# [PROBLEM TO WORK ON]
Would you please repeat the data exactly as given?

(Beginning of DATASET RECORDS)

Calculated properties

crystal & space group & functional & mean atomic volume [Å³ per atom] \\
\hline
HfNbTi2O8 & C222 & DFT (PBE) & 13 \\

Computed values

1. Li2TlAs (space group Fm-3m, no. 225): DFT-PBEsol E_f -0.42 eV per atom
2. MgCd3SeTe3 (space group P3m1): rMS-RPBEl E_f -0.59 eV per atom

(End of DATASET RECORDS)

# [EXPECTED OUTPUT]
Calculated properties

crystal & space group & functional & mean atomic volume [Å³ per atom] \\
\hline
HfNbTi2O8 & C222 & DFT (PBE) & 13 \\

Computed values

1. Li2TlAs (space group Fm-3m, no. 225): DFT-PBEsol E_f -0.42 eV per atom
2. MgCd3SeTe3 (space group P3m1): rMS-RPBEl E_f -0.59 eV per atom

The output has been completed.